--- Exercise ---
Find the line containing "We ran DFT (r2SCAN) on rhombohedral" in the data below, then output that line and each one after it exactly, with nothing else.

Stored dataset items

⁂

We ran DFT (r2SCAN) on orthorhombic AuLa (Cmcm, no. 63) (remark: without LO-TO splitting) and found that its top optical phonon is 121 cm-1.
When monoclinic FeRbS2 (C2/c, no. 15) is calculated with r²SCAN+rVV10 (remark: without LO-TO splitting), the top optical phonon is 392 cm-1.
When PdP3O9 (P-1) is calculated with DFT (r2SCAN) (remark: without LO-TO splitting), the top optical phonon is 1240 cm-1.
When triclinic GaCu2Ba2F12 (P-1, no. 2) is calculated with DFT (r2SCAN) (remark: without LO-TO splitting), the top optical phonon is 569 cm-1.
When K2NiF4-type NiLa2O4 is calculated with PBEsol+U (remark: without LO-TO splitting), the top optical phonon is 680 cm-1.
We ran DFT (r2SCAN) on rhombohedral ZrZnLa2O6 (R-3, no. 148) (remark: has imaginary modes; without LO-TO splitting) and found that its top optical phonon is 700 cm-1.
When orthorhombic VGaMgO4 (Imma, no. 74) is calculated with r²SCAN+U (remark: has imaginary modes; without LO-TO splitting), the top optical phonon is 723 cm-1.
When Ca3MnN4 (Pnma) is calculated with DFT (r2SCAN) (remark: without LO-TO splitting), the top optical phonon is 848 cm-1.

⁂

--- Reply to the exercise ---
We ran DFT (r2SCAN) on rhombohedral ZrZnLa2O6 (R-3, no. 148) (remark: has imaginary modes; without LO-TO splitting) and found that its top optical phonon is 700 cm-1.
When orthorhombic VGaMgO4 (Imma, no. 74) is calculated with r²SCAN+U (remark: has imaginary modes; without LO-TO splitting), the top optical phonon is 723 cm-1.
When Ca3MnN4 (Pnma) is calculated with DFT (r2SCAN) (remark: without LO-TO splitting), the top optical phonon is 848 cm-1.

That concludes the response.